◆ TO DO: Set down the material exactly as given, please, from its first line through the line that includes "mass 12.5 m_e |".

◆ MATERIAL PROVIDED:

| formula | symmetry | system | functional | remark | result |
|---|---|---|---|---|---|
| K4ZrSe4 | P21/c | - | ML-DFT (r2SCAN) | - | formation energy -1.51 eV/atom |
| Mn(VO)₂(PO₄)₂ | P2₁/c, #14 | - | ML-r²SCAN+U | - | mean electron effective mass 12.5 m_e |
| Si (001) contacted by YAu, with segregated Sb | - | - | ML-r²SCAN with HSE06 band edges | this method failed a lab check | electron barrier 0.14 eV |
| C₄H₆Cl₄As₂Se | P1̄, #2 | - | ML-r²SCAN+rVV10 | - | bulk modulus 11.4 GPa |
| AgZnGaS₃ | I4̄2d, #122 | temperature: 300 | ML-DFT (r2SCAN) | - | mean lattice thermal conductivity with one isotope of each element at 300 K by the Boltzmann equation in r2SCAN 2.32 W/(m K) |
| bilayer Cu₂As₄S₃Cl₂ | - | - | ML-r²SCAN+rVV10 | this method failed a lab check | work of separation 0.351 J/m² |
| MgCdSi₂P₄ | I4̄, #82 | rhodium substituting for silicon | an ML model of the study of a defect (r²SCAN, against HSE06's band edges) | further charges may be stable | defect's formation energy in mid-gap, under the growth that favours it 2.75 eV |
| In0.875Al0.125P/In0.875Ga0.125As0.625P0.375 on InP(110) | - | - | ML-HSE06 + SOC | this method failed a lab check | hole barrier from the first layer into the second -0.42 eV |
| BeGeAsP | I2₁2₁2₁, #24 | - | ML-r²SCAN+D4 | - | bulk modulus 84 GPa |
| RbLi₂Fe₃(P₂O₇)₂Cl | P1̄, #2 | - | ML-r²SCAN+U | - | formation energy -2.34 eV/atom |
| GaP/In0.25Ga0.75As0.8125P0.1875 on GaAs(110) | - | - | ML-HSE06 + SOC | this method failed a lab check | hole barrier from the first layer into the second -0.36 eV |
| Pd2TiSi | Cmcm | - | ML-DFT (r2SCAN) | - | shear modulus 62 GPa |
| InAlP₂ (001) contacted by Au₃Cu | - | - | ML-r²SCAN with HSE06 band edges | this method failed a lab check | electron barrier 1.29 eV |
| NaVO2F2 | P21 | Cl on O's site | ML-r²SCAN with HSE06 band edges | further charges may be stable | transition level above valence band (+1/0) 2.48 eV |
| Ca₂BeSi₂O₇ (101) surface | P4₂/mnm, #136 | - | ML-DFT (r2SCAN) | - | ionization energy 6.19 eV |
| Pd (palladium) | Fm3̄m, #225 | isolated Au solute atom | ML-DFT (r2SCAN) | - | heat of solution from its element -0.13 eV |
| Co₂PtS₄ | Amm2, #38 | - | ML-DFT (r2SCAN) | - | shear modulus 35.7 GPa |
| a-(Ga₂O₃)₀.₆₁₁(Al₂O₃)₀.₂₄₁(SiO₂)₀.₁₄₈ | - | - | ML-DFT (r2SCAN) | a learned potential made the glass | static dielectric constant 9.9 |
| AgGeS₂ (100) surface | P1̄, #2 | - | ML-DFT (r2SCAN) | - | ionization energy 5.82 eV |
| CaPt₂InSn | P4/nmm, #129 | - | ML-DFT (r2SCAN) | - | predicted band gap 0.00 eV |
| cubic SiGe (110)/hexagonal Na₃P (101̄0) interface | - | - | ML-r²SCAN+rVV10 with HSE06 band edges | - | valence offset (film less substrate) 0.58 eV |
| ZrPt₇ (001) surface | I4/mmm, #139 | - | ML-RPBE | - | adsorption energy of O by RPBE 1.65 eV |
| IrGa on AlGaN2(0001) | - | - | ML-r²SCAN with HSE06 band edges | this method failed a lab check | electron barrier 1.74 eV |
| La₆Ge₂VSe₃ | C2/m, #12 | neutral germanium vacancy, in the germanium-rich limit | ML-r²SCAN+rVV10 | - | formation energy 2.43 eV |
| GaSi₄C₄N | R3m, #160 | - | ML-HSE06, on the structure from r²SCAN | - | electronic permittivity in HSE06 6.08 |
| Sn₂Pd(SeO₄)₂ | P1̄, #2 | - | ML-DFT (r2SCAN) | - | electronic permittivity 4.03 |
| In₅C₃N | P6₃mc, #186 | migration of the indium interstitial, ion charge: 3, path: the easiest | ML-r²SCAN on a learned potential's paths | - | migration barrier 0.55 eV |
| ZnGe₃Se₄ | Pm, #6 | - | ML-DFT (r2SCAN) | - | predicted band gap 1.03 eV |
| Be₄GeN₄ | P4₂/nmc, #137 | - | ML-DFT (r2SCAN) | - | shear modulus 169 GPa |
| ScPdIn₂ | Cmcm, #63 | - | ML-DFT-PBEsol | - | predicted band gap 0.00 eV |
| hexagonal MgTe (101̄0)/HfO₂ (011) (Pbca) interface | - | - | ML-r²SCAN+rVV10 with HSE06 band edges | - | valence offset (film less substrate) 3.01 eV |
| IrTe2 on Ge(110) | - | - | ML-r²SCAN with HSE06 band edges | this method failed a lab check | electron barrier 0.65 eV |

Hf1 In1 Pt1 Yb1(001) (space group Pnma) by ML-RPBE => ΔE_C (RPBE) 2.39 eV
Cu23 O12(010) (space group P222) by an ML model of the study of adsorption in HSE06+D4 (starting from r2SCAN+rVV10's structures) => adsorption energy E_ads of CO calculated using HSE06 with the D4 dispersion correction -1.13 eV
Fe1 Ni1 Si1(101) (space group Pnma) by an ML model of the study of adsorption in HSE06 (starting from r2SCAN's structures) => adsorption energy E_ads of N at the HSE06 level -0.19 eV
AlIr2 (space group P4/mmm), (110) surface by ML-RPBE => ΔE_O (RPBE) -0.05 eV
Ge2 Mn1 Rh10 V1(010) (space group Cmmm) by ML-r²SCAN => hydrogen adsorption energy calculated with the r²SCAN functional -0.58 eV
Mg2 O3 Sc1(121) (space group Immm) by ML-BEEF-vdW, on RPBE's structures => E_ads(H) from BEEF-vdW -0.69 eV
Pt3Te2 (space group R32), (10-11) surface by an ML model of the study of adsorption in HSE06 (starting from r2SCAN's structures) => CO adsorption energy (HSE06) -1.20 eV
MgFe2O4 (space group I41/amd), (001) surface by ML-RPBE => ΔE_H (RPBE) -0.89 eV
Ca6 Cu1 Sb2(11-20) (space group P3m1) by ML-RPBE => ΔE_N (RPBE) -1.36 eV
Nb5Si6 (space group P63/mcm), (0001) surface by an ML model of the study of adsorption in HSE06 (starting from r2SCAN's structures) => adsorption energy E_ads of S at the HSE06 level -1.99 eV
RuGe (space group P-6m2), (0001) surface by ML-RPBE => ΔE_H (RPBE) -0.40 eV
Ga1 Hf1 Ir2(112) (space group I4/mmm) by an ML model of the study of adsorption in HSE06 (starting from r2SCAN's structures) => adsorption energy E_ads of H at the HSE06 level -0.72 eV
N6 Nb10 Pb1 Ti3(11-22) (space group P-62m) by ML-BEEF-vdW, on RPBE's structures => BEEF-vdW-computed energy of adsorption for CO -2.66 eV
Al1 Na1 Si1(311) (space group F-43m) by ML-RPBE => ΔE_H (RPBE) -0.20 eV
Ba1 F1 Sb1 Te2(001) (space group P-1) by ML-RPBE => ΔE_H (RPBE) 0.79 eV
NaSiBO4 (space group I-4), (100) surface by ML-r²SCAN => oxygen adsorption energy calculated with the r²SCAN functional 2.40 eV
La2C2N (space group I41/amd), (105) surface by ML-RPBE => E_ads of CO (RPBE) -1.16 eV
As2 Bi4 Te3(0001) (space group P-3m1) by an ML model of the study of adsorption in HSE06 (starting from r2SCAN+rVV10's structures) => adsorption energy E_ads of H at the HSE06 level 1.16 eV
Pt8ZnB2 (space group C2/m), (001) surface by ML-RPBE => ΔE_O (RPBE) 1.30 eV
Y3InN (space group Pm-3m), (100) surface by an ML model of the study of adsorption in HSE06+D4 (starting from r2SCAN's structures) => adsorption energy ΔE_O calculated with HSE06+D4 -3.68 eV
As1 Fe2 Te2(0001) (space group P63/mmc) by ML-RPBE => ΔE_Cl (RPBE) 0.84 eV
Fe3 In1(100) (space group Pm-3n) by ML-RPBE => ΔE_C (RPBE) 1.85 eV
As1 Te4 Ti1(130) (space group Cmc21) by ML-RPBE => ΔE_H (RPBE) 0.34 eV
Mo5 Si3(112) (space group I4/mcm) by ML-r²SCAN => oxygen adsorption energy calculated with the r²SCAN functional -1.77 eV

ML estimates for real and hypothetical materials:

* Zr<sub>2</sub>CuBi<sub>2</sub>RuO<sub>10</sub> (space group Pna2<sub>1</sub>): ML-r2SCAN meta-GGA average lattice thermal conductivity κ<sub>L</sub> at 300 K without isotope scattering (Boltzmann transport equation, r2SCAN) 1.93 W m-1 K-1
Co3Ho2Si5 [P-31m], neutral point defect V_Si, Si-rich by ML-r2SCAN meta-GGA -> defect formation energy 2.12 eV
a-HfSiO4/CdRu interface by ML-r2SCAN meta-GGA (remark: a learned potential made the glass) -> unrelaxed work of separation 0.39 J/m²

Neural-network predictions for known or invented materials.

* a-HfO2 with a crystalline Zn3MoN4 overlayer, with 4.5 interfacial O atoms per nm²: ML-r²SCAN (remark: a learned potential made the glass) unrelaxed work of separation 3.3 J m-2
* Ag2BiScS4 in P2/m, (010) surface: ML-r²SCAN IP 5.1 eV
* C10H22F4Cu2N2 in P2_1/c: ML-r2SCAN+rVV10 formation energy per atom -0.4 eV/atom
* amorphous gallium-germanium-antimony-selenium (17 at.% Ga, 19 at.% Ge, 14 at.% Sb and 50 at.% Se): ML-r2SCAN+D3 (remark: a learned potential made the glass) formation energy per atom (ΔE_f) -0.3 eV/atom
* InCaCsS3 in Pnma: ML-r2SCAN0 (remark: without LO-TO splitting) highest optical phonon frequency at Γ 363 cm⁻¹
* Ca4FeAsO14 in Pm, (001) surface, from the bulk band edges: ML-r2SCAN+U IP 6.0 eV
* K6MgBr8 in Fm-3m: ML-r2SCAN+rVV10 formation energy per atom -1.9 eV/atom
* Ca8P4Te3 in C2/m: ML-r2SCAN+rVV10 estimated VBM–CBM gap 0.9 eV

ML estimates for real and hypothetical materials (not calculations)

| crystal | space group | system | method | remark | result |
|---|---|---|---|---|---|
| ZnCr2Si2NiO9 | Pna21 | (110) surface | ML-r²SCAN+U | - | ionization potential 5.97 eV |
| BaZrO$_3$ (BZO) | #167 | Ti$_{Zr}$ defect | ML-r²SCAN with HSE06 band edges | further charges may be stable | transition level above valence band (0/-1) 3.97 eV |
| junction between Zn$_{0.625}$Mg$_{0.375}$O and Al$_{0.8125}$In$_{0.1875}$N on GaN(0001) | - | - | ML-HSE06 + spin-orbit coupling | this method failed a lab check | electron barrier from the first layer into the second 0.15 eV |
| YMgZnCu$_{13}$ | #174 | - | ML-r2SCAN | - | plasma frequency 5.10 eV |
| 4H-SiC/a-Ga$_{0.9}$Hf$_{0.1}$O$_{1.33}$N$_{0.15}$ interface | - | - | ML-r²SCAN with hybrid band edges | a learned potential made the glass; this method failed a lab check | electron barrier -0.84 eV |
| Pnnm FeAs2(010) on P4/nmm LaOF(101), fit 2 | - | - | ML-r²SCAN+rVV10 with HSE06 band edges | - | valence offset (film less substrate) 2.16 eV |
| Ti4V2AgS11 | R-3m | - | ML-vdW-DF3-opt2 | - | estimated band gap 0.00 eV |
| TaNi$_3$/Ga$_2$AsSb(110) interface | - | - | ML-r²SCAN with HSE06 band edges | this method failed a lab check | electron barrier 0.09 eV |
| P21/m NbSe3(001) on C2/m Hf2Te(001) | - | - | ML-r²SCAN+rVV10 | this method failed a lab check | work of separation 1.12 J/m² |
| Ag$_2$ScSbS$_4$ | #74 | - | ML-r2SCAN | - | hole mass 0.320 m_e |
| Zn$_3$Sn$_2$O$_7$ | #36 | - | ML-r2SCAN | - | bulk modulus 182 GPa |
| In0.625Al0.375P/Al0.75Ga0.25As0.625P0.375 on Ge(110) | - | - | ML-HSE06 + spin-orbit coupling | this method failed a lab check | electron barrier from the first layer into the second -0.02 eV |
| Pt$_2$Ge$_3$(100) (Pnma)/MoP(10$\bar{1}$0) (P$\bar{6}$m2) junction | - | - | ML-r²SCAN+rVV10 | this method failed a lab check | work of separation 2.42 J/m² |
| Al49In14Ru3Au5 | P-31m | - | ML-LDA | - | bulk modulus 87 GPa |
| Fe5Ga2Si | I4/mmm | neutral Fe vacancy, Fe-rich | ML-r2SCAN | - | defect formation energy 0.58 eV |
| NaLiCa$_3$Cl$_4$F$_4$ | #166 | - | ML-r2SCAN | - | bulk modulus 35.3 GPa |
| VRh/SiGe(001) interface | - | - | ML-r2SCAN | - | interface energy -0.21 J/m² |
| CuC$_2$N$_2$H$_{10}$Cl$_4$ | #14 | - | ML-r²SCAN+rVV10 | without LO-TO splitting | top optical phonon 3506 cm⁻¹ |
| WC on ZnS(001) | - | - | ML-r2SCAN | - | interface energy 2.38 J/m² |
| junction between CaSnO$_3$ and LaSc$_{0.5}$Al$_{0.5}$O$_3$ on La$_{0.5}$Bi$_{0.5}$Al$_{0.5}$Sc$_{0.5}$O$_3$(001) | - | - | an ML model of a dielectric-dependent hybrid + spin-orbit coupling | this method failed a lab check | hole barrier from the first layer into the second -0.79 eV |
| TbTe(100) (Fm$\bar{3}$m) on a CaAgAs(0001) (P$\bar{6}$2m) substrate, fit 2 | - | - | ML-r²SCAN+rVV10 with HSE06 band edges | this method failed a lab check; 4f levels left out | electron barrier 0.24 eV |
| LiOsH$_2$Br$_8$ | #1 | - | ML-r²SCAN+rVV10 | - | mean electron mass 5.8 electron masses |
| Sr$_6$Dy$_4$Mn$_3$Si$_3$Pd$_3$S$_{27}$ | #36 | - | ML-r2SCAN | without LO-TO splitting | top optical phonon 573 cm⁻¹ |
| Ti2Ru3Sb | P-31m | - | ML-r2SCAN | - | energy of formation -0.55 eV per atom |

formula; space group; case; theory; result
tetragonal antimony; I41/amd; dilute Te impurity; ML-r2SCAN meta-GGA; heat of solution from its element -0.10 eV
film of Sn(100) on WO3(010); -; -; ML-r2SCAN+rVV10 with HSE06 band edges; electron barrier 0.01 eV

Crystal	Space group	Functional	Result
InCl3	C2/m	ML-r2SCAN+rVV10	m*_DOS,h 7.4 m_e
BaCu2In9	P6/mmm	ML-r²SCAN	average elastic wave velocity vm 1.37 km s⁻¹
Ga2ZnSiAs4	#121	ML-r2SCAN shifted to the HSE06 gap	n∞ 3.24
tetragonal Ni3P(100) on top of orthorhombic SrZrO3(001)	-	ML-r2SCAN+rVV10	interface dipole 1.30 eV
Estimates from a network trained on simulations for materials that may not exist (not first-principles results)

- orthorhombic V6WFe (Cmmm): ML-r2SCAN speed of sound (transverse waves) 2.52 km/s
- monoclinic Mn6SiAs2Te3 (C2/m): ML-r²SCAN+rVV10 speed of sound (transverse waves) 2.17 km/s
- rhombohedral Sr3Al7Ni2Ge2Au8 (R-3m): ML-r2SCAN speed of sound (transverse waves) 1.91 km/s
- monoclinic Ni9Rh2O13 (C2/m): ML-r2SCAN speed of sound (transverse waves) 3.43 km/s
- half-Heusler NbIrSn: ML-r2SCAN speed of sound (transverse waves) 2.62 km/s
- cubic Ra5Ti2O12 (Pm-3m): ML-r2SCAN speed of sound (transverse waves) 2.23 km/s
- orthorhombic SrPtGe2 (Cmcm): ML-r2SCAN speed of sound (transverse waves) 2.03 km/s
- orthorhombic La5Ga6 (Cmmm): ML-r2SCAN speed of sound (transverse waves) 2.25 km/s
- monoclinic Ca6Mg4Mn4Ga3Ni29 (C2/m): ML-r2SCAN speed of sound (transverse waves) 2.95 km/s
- EuTa2S6 (I4/mmm): ML-r2SCAN speed of sound (transverse waves) 2.30 km/s
- monoclinic potassium hexafluorogermanate (P21/c): ML-r2SCAN speed of sound (transverse waves) 1.85 km/s
- Nb5WMn4 (P4/mmm): ML-r2SCAN speed of sound (transverse waves) 3.08 km/s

{"compound": "a-AlHfSiZrOx (Al:Hf:Si:Zr = 72:23:3:2)", "method": "ML-r2SCAN meta-GGA", "remark": "a learned potential made the glass", "static dielectric constant": 11.1}
{"compound": "a-Hf-La-Al-O-N (cation ratio Hf:La:Al = 88:6:6, N/(N+O) = 0.09)", "method": "ML-r2SCAN meta-GGA", "remark": "a learned potential made the glass", "static dielectric constant": 20.1}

| formula | space group | case | theory | E_f (close antisite pair) [eV] |
|---|---|---|---|---|
| triclinic Ba3Si2B6O16 | P-1 | paired B-on-Si and Si-on-B antisites, charge: 0 | ML-DFT (r2SCAN) | 0.81 |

Task: estimate the ML-r²SCAN result for N15 Sr1 Tc1 Te3 V9 (R-3m).
Answer: shear modulus 43.9 GPa

Task: estimate the ML-r²SCAN result for Cr1 N2 Tb1 (Amm2).
Answer: shear modulus 108 GPa

Task: estimate the ML-r2SCAN+rVV10 result for Bi1 S2 Sb1 Se1 (I4mm).
Answer: shear modulus 19.4 GPa

Task: estimate the ML-r2SCAN+U+rVV10 result for Cd1 Cu2 O4 (I41/amd).
Answer: shear modulus 25.1 GPa

Task: estimate the ML-r²SCAN result for Ba2 Ni3 Pt1 (Pnnm).
Answer: shear modulus 22.1 GPa

Task: estimate the ML-r²SCAN result for Li3 P4 (Fdd2).
Answer: shear modulus 22.4 GPa

Q: What does ML-r²SCAN give for Mg1 N8 P8 Ti15 (P-4m2)?
A: The shear modulus is 118 GPa.

Q: What does ML-r²SCAN give for Sc1 Zn11 (P-43m)?
A: The shear modulus is 54 GPa.

Task: estimate the ML-r²SCAN result for ZrTi2Al5 (C2/m).
Answer: shear modulus 78 GPa

Task: estimate the ML-r²SCAN result for Ag1 Ca2 Pt3 (R-3m).
Answer: shear modulus 50 GPa

Q: What does ML-r2SCAN+D4 give for Bi2 Te3 (C2/m)?
A: The shear modulus is 13.0 GPa.

Q: What does ML-r2SCAN+rVV10 give for Bi1 Ca1 N1 (Pccm)?
A: The shear modulus is 21.5 GPa.

Q: What does ML-r²SCAN give for Ag16 B8 Fe1 O32 Sc7 (I-4)?
A: The shear modulus is 34.3 GPa.

Task: estimate the ML-r²SCAN result for Mn3ZnAs4 (P63/mmc).
Answer: shear modulus 36.2 GPa

Task: estimate the ML-r²SCAN result for Co4 Sn3 W1 (I4/mmm).
Answer: shear modulus 62 GPa

Task: estimate the ML-r²SCAN result for Au3 Mg8 Y1 Zn10 (C2/m).
Answer: shear modulus 39.5 GPa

◆ OUTPUT OF THE TASK:
| formula | symmetry | system | functional | remark | result |
|---|---|---|---|---|---|
| K4ZrSe4 | P21/c | - | ML-DFT (r2SCAN) | - | formation energy -1.51 eV/atom |
| Mn(VO)₂(PO₄)₂ | P2₁/c, #14 | - | ML-r²SCAN+U | - | mean electron effective mass 12.5 m_e |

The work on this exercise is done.